• **AIM OF THE TASK**: Return every line below exactly, leaving nothing out.

------------------------------------------------------------------------

Calculated properties

| compound | space group | case | functional | remark | result |
|---|---|---|---|---|---|
| aluminum carbide Al3C | R-3m | - | r2SCAN meta-GGA | - | length of lattice vector a 3.052 Å; c-axis length 19.84 Å |
| Sc-Zr-Zn compound ScZrZn2 | Cmcm | - | r2SCAN meta-GGA | - | length of lattice vector a 6.677 Å; length of lattice vector b 9.397 Å; c-axis length 4.688 Å; D_calc 6.028 g cm⁻³; average nearest-neighbor distance 2.864 Å; shortest interatomic distance 2.864 Å |
| potassium lithium copper chloride KLiCu2Cl4 | I222 | - | HSE06 hybrid DFT | - | length of lattice vector a 6.475 Å; length of lattice vector b 7.601 Å; c-axis length 8.197 Å |
| Zr-Ir compound Zr5Ir3 | P6_3/mcm | Ti_{Zr} (8-fold site), 1 in 20 | r2SCAN meta-GGA | - | length of lattice vector a 8.029 Å; c-axis length 5.479 Å; ⟨d⟩ from the doped site to its 8 NNs 2.744 Å; change in average atomic volume -0.961 % |
| ordered W0.5Mo0.5Se2 | P-6m2 | Ga_{W}, 1 in 4 | r2SCAN+rVV10 | - | length of lattice vector a 3.363 Å; c-axis length 12.93 Å; ⟨d⟩ from the doped site to its 6 NNs 2.569 Å; change in average atomic volume 2.055 % |
| tantalum tungsten titanium carbide Ta3WTi2C6 | P-1 | - | r2SCAN meta-GGA | - | length of lattice vector a 3.116 Å; length of lattice vector b 5.377 Å; c-axis length 8.238 Å |
| MAX-phase GaNTi2 | - | Au_{Ga}, 1 in 8 | r2SCAN meta-GGA | - | length of lattice vector a 3.004 Å; c-axis length 13.29 Å; ⟨d⟩ from the doped site to its 12 NNs 2.904 Å; change in average atomic volume 0.748 % |
| stannite Cu2ZnGeSe4 | I-42m | Cd substituting for Zn, 1 in 4 | r2SCAN meta-GGA | - | length of lattice vector a 5.629 Å; c-axis length 11.16 Å; ⟨d⟩ from the doped site to its 4 NNs 2.629 Å; change in average atomic volume 1.567 % |
| Co-Pt compound CoPt3 | Pm-3m | Nb_{Co}, 11.1% Nb | DFT (PBEsol) | - | length of lattice vector a 3.846 Å; ⟨d⟩ from the doped site to its 12 NNs 2.735 Å; change in average atomic volume 1.177 % |
| beta-O2Pb | - | C_{O}, 3.12% C | r2SCAN meta-GGA | - | length of lattice vector a 5.006 Å; c-axis length 3.415 Å; ⟨d⟩ from the doped site to its 3 NNs 2.284 Å; change in average atomic volume 1.162 % |
| 6R-Se2Ta | R3m | Zr_{Ta} (site 1 of 2), 1 in 8 | r2SCAN+rVV10 | - | length of lattice vector a 3.501 Å; c-axis length 37.96 Å; ⟨d⟩ from the doped site to its 6 NNs 2.650 Å; change in average atomic volume 1.733 % |
| In3NP2 | I-4m2 | S substituting for P, 1 in 10 | r2SCAN meta-GGA | - | length of lattice vector a 3.965 Å; c-axis length 16.82 Å; ⟨d⟩ from the doped site to its 4 NNs 2.598 Å; change in average atomic volume 0.527 % |
| zinc nickel gallium oxide ZnNiGaO4 | Imma | Hg_{Zn}, 1 in 4 | r2SCAN meta-GGA | - | length of lattice vector a 5.913 Å; length of lattice vector b 5.885 Å; c-axis length 8.367 Å; ⟨d⟩ from the doped site to its 4 NNs 2.154 Å; change in average atomic volume 3.567 % |
| CaAg2GeS4 | I222 | - | r2SCAN meta-GGA | - | length of lattice vector a 6.845 Å; length of lattice vector b 7.150 Å; c-axis length 7.156 Å; D_calc 4.331 g cm⁻³; average nearest-neighbor distance 2.377 Å; shortest interatomic distance 2.221 Å |
| NiWO4 | P2/c | Pd substituting for Ni, 12.5% Pd | HSE06 hybrid DFT | not the ground state | length of lattice vector a 4.639 Å; length of lattice vector b 5.701 Å; c-axis length 4.919 Å; ⟨d⟩ from the doped site to its 6 NNs 2.168 Å; change in average atomic volume 1.335 % |
| potassium sodium indium phosphide K2NaInP2 | C2/c | C_{P}, 1 in 8 | DFT (PBEsol) | - | length of lattice vector a 9.241 Å; length of lattice vector b 14.78 Å; c-axis length 6.530 Å; ⟨d⟩ from the doped site to its 4 NNs 2.468 Å; change in average atomic volume -1.941 % |
| titanium carbide Ti8C5 | R-3m | Cl_{C} (site 2 of 3), 20% Cl | r2SCAN meta-GGA | - | length of lattice vector a 6.294 Å; c-axis length 15.04 Å; ⟨d⟩ from the doped site to its 6 NNs 2.342 Å; change in average atomic volume 7.094 % |
| Sc4InAlN6 | P3m1 | - | r2SCAN meta-GGA | - | length of lattice vector a 3.161 Å; c-axis length 15.36 Å |
| sodium barium ruthenium oxide NaBa3Ru2O9 | P-3m1 | - | r2SCAN meta-GGA | - | length of lattice vector a 5.743 Å; c-axis length 7.103 Å |
| Cr9LiSi17 | C2 | - | r2SCAN meta-GGA | - | length of lattice vector a 13.21 Å; length of lattice vector b 7.597 Å; c-axis length 7.673 Å |
| yttrium palladium silicide Y3Pd2Si3 | P2_1/m | - | r2SCAN meta-GGA | - | length of lattice vector a 4.255 Å; length of lattice vector b 14.19 Å; c-axis length 5.623 Å |
| strontium manganese iron oxide Sr2MnFeO6 | P4/mmm | - | r2SCAN meta-GGA | - | length of lattice vector a 3.812 Å; c-axis length 7.650 Å |
| plumboselite (O5Pb3Se) | Cmc2_1 | Sb_{Se}, 1 in 4 | r2SCAN+rVV10 | - | length of lattice vector a 10.66 Å; length of lattice vector b 10.66 Å; c-axis length 5.719 Å; ⟨d⟩ from the doped site to its 3 NNs 1.904 Å; change in average atomic volume 1.341 % |
| FeSi-type RuSi | P213 | W substituting for Ru, 1 in 16 | r2SCAN meta-GGA | - | length of lattice vector a 4.718 Å; ⟨d⟩ from the doped site to its 13 NNs 2.718 Å; change in average atomic volume 0.621 % |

------------------------------------------------------------------------

• **THE COMPLETED TASK**:
Calculated properties

| compound | space group | case | functional | remark | result |
|---|---|---|---|---|---|
| aluminum carbide Al3C | R-3m | - | r2SCAN meta-GGA | - | length of lattice vector a 3.052 Å; c-axis length 19.84 Å |
| Sc-Zr-Zn compound ScZrZn2 | Cmcm | - | r2SCAN meta-GGA | - | length of lattice vector a 6.677 Å; length of lattice vector b 9.397 Å; c-axis length 4.688 Å; D_calc 6.028 g cm⁻³; average nearest-neighbor distance 2.864 Å; shortest interatomic distance 2.864 Å |
| potassium lithium copper chloride KLiCu2Cl4 | I222 | - | HSE06 hybrid DFT | - | length of lattice vector a 6.475 Å; length of lattice vector b 7.601 Å; c-axis length 8.197 Å |
| Zr-Ir compound Zr5Ir3 | P6_3/mcm | Ti_{Zr} (8-fold site), 1 in 20 | r2SCAN meta-GGA | - | length of lattice vector a 8.029 Å; c-axis length 5.479 Å; ⟨d⟩ from the doped site to its 8 NNs 2.744 Å; change in average atomic volume -0.961 % |
| ordered W0.5Mo0.5Se2 | P-6m2 | Ga_{W}, 1 in 4 | r2SCAN+rVV10 | - | length of lattice vector a 3.363 Å; c-axis length 12.93 Å; ⟨d⟩ from the doped site to its 6 NNs 2.569 Å; change in average atomic volume 2.055 % |
| tantalum tungsten titanium carbide Ta3WTi2C6 | P-1 | - | r2SCAN meta-GGA | - | length of lattice vector a 3.116 Å; length of lattice vector b 5.377 Å; c-axis length 8.238 Å |
| MAX-phase GaNTi2 | - | Au_{Ga}, 1 in 8 | r2SCAN meta-GGA | - | length of lattice vector a 3.004 Å; c-axis length 13.29 Å; ⟨d⟩ from the doped site to its 12 NNs 2.904 Å; change in average atomic volume 0.748 % |
| stannite Cu2ZnGeSe4 | I-42m | Cd substituting for Zn, 1 in 4 | r2SCAN meta-GGA | - | length of lattice vector a 5.629 Å; c-axis length 11.16 Å; ⟨d⟩ from the doped site to its 4 NNs 2.629 Å; change in average atomic volume 1.567 % |
| Co-Pt compound CoPt3 | Pm-3m | Nb_{Co}, 11.1% Nb | DFT (PBEsol) | - | length of lattice vector a 3.846 Å; ⟨d⟩ from the doped site to its 12 NNs 2.735 Å; change in average atomic volume 1.177 % |
| beta-O2Pb | - | C_{O}, 3.12% C | r2SCAN meta-GGA | - | length of lattice vector a 5.006 Å; c-axis length 3.415 Å; ⟨d⟩ from the doped site to its 3 NNs 2.284 Å; change in average atomic volume 1.162 % |
| 6R-Se2Ta | R3m | Zr_{Ta} (site 1 of 2), 1 in 8 | r2SCAN+rVV10 | - | length of lattice vector a 3.501 Å; c-axis length 37.96 Å; ⟨d⟩ from the doped site to its 6 NNs 2.650 Å; change in average atomic volume 1.733 % |
| In3NP2 | I-4m2 | S substituting for P, 1 in 10 | r2SCAN meta-GGA | - | length of lattice vector a 3.965 Å; c-axis length 16.82 Å; ⟨d⟩ from the doped site to its 4 NNs 2.598 Å; change in average atomic volume 0.527 % |
| zinc nickel gallium oxide ZnNiGaO4 | Imma | Hg_{Zn}, 1 in 4 | r2SCAN meta-GGA | - | length of lattice vector a 5.913 Å; length of lattice vector b 5.885 Å; c-axis length 8.367 Å; ⟨d⟩ from the doped site to its 4 NNs 2.154 Å; change in average atomic volume 3.567 % |
| CaAg2GeS4 | I222 | - | r2SCAN meta-GGA | - | length of lattice vector a 6.845 Å; length of lattice vector b 7.150 Å; c-axis length 7.156 Å; D_calc 4.331 g cm⁻³; average nearest-neighbor distance 2.377 Å; shortest interatomic distance 2.221 Å |
| NiWO4 | P2/c | Pd substituting for Ni, 12.5% Pd | HSE06 hybrid DFT | not the ground state | length of lattice vector a 4.639 Å; length of lattice vector b 5.701 Å; c-axis length 4.919 Å; ⟨d⟩ from the doped site to its 6 NNs 2.168 Å; change in average atomic volume 1.335 % |
| potassium sodium indium phosphide K2NaInP2 | C2/c | C_{P}, 1 in 8 | DFT (PBEsol) | - | length of lattice vector a 9.241 Å; length of lattice vector b 14.78 Å; c-axis length 6.530 Å; ⟨d⟩ from the doped site to its 4 NNs 2.468 Å; change in average atomic volume -1.941 % |
| titanium carbide Ti8C5 | R-3m | Cl_{C} (site 2 of 3), 20% Cl | r2SCAN meta-GGA | - | length of lattice vector a 6.294 Å; c-axis length 15.04 Å; ⟨d⟩ from the doped site to its 6 NNs 2.342 Å; change in average atomic volume 7.094 % |
| Sc4InAlN6 | P3m1 | - | r2SCAN meta-GGA | - | length of lattice vector a 3.161 Å; c-axis length 15.36 Å |
| sodium barium ruthenium oxide NaBa3Ru2O9 | P-3m1 | - | r2SCAN meta-GGA | - | length of lattice vector a 5.743 Å; c-axis length 7.103 Å |
| Cr9LiSi17 | C2 | - | r2SCAN meta-GGA | - | length of lattice vector a 13.21 Å; length of lattice vector b 7.597 Å; c-axis length 7.673 Å |
| yttrium palladium silicide Y3Pd2Si3 | P2_1/m | - | r2SCAN meta-GGA | - | length of lattice vector a 4.255 Å; length of lattice vector b 14.19 Å; c-axis length 5.623 Å |
| strontium manganese iron oxide Sr2MnFeO6 | P4/mmm | - | r2SCAN meta-GGA | - | length of lattice vector a 3.812 Å; c-axis length 7.650 Å |
| plumboselite (O5Pb3Se) | Cmc2_1 | Sb_{Se}, 1 in 4 | r2SCAN+rVV10 | - | length of lattice vector a 10.66 Å; length of lattice vector b 10.66 Å; c-axis length 5.719 Å; ⟨d⟩ from the doped site to its 3 NNs 1.904 Å; change in average atomic volume 1.341 % |
| FeSi-type RuSi | P213 | W substituting for Ru, 1 in 16 | r2SCAN meta-GGA | - | length of lattice vector a 4.718 Å; ⟨d⟩ from the doped site to its 13 NNs 2.718 Å; change in average atomic volume 0.621 % |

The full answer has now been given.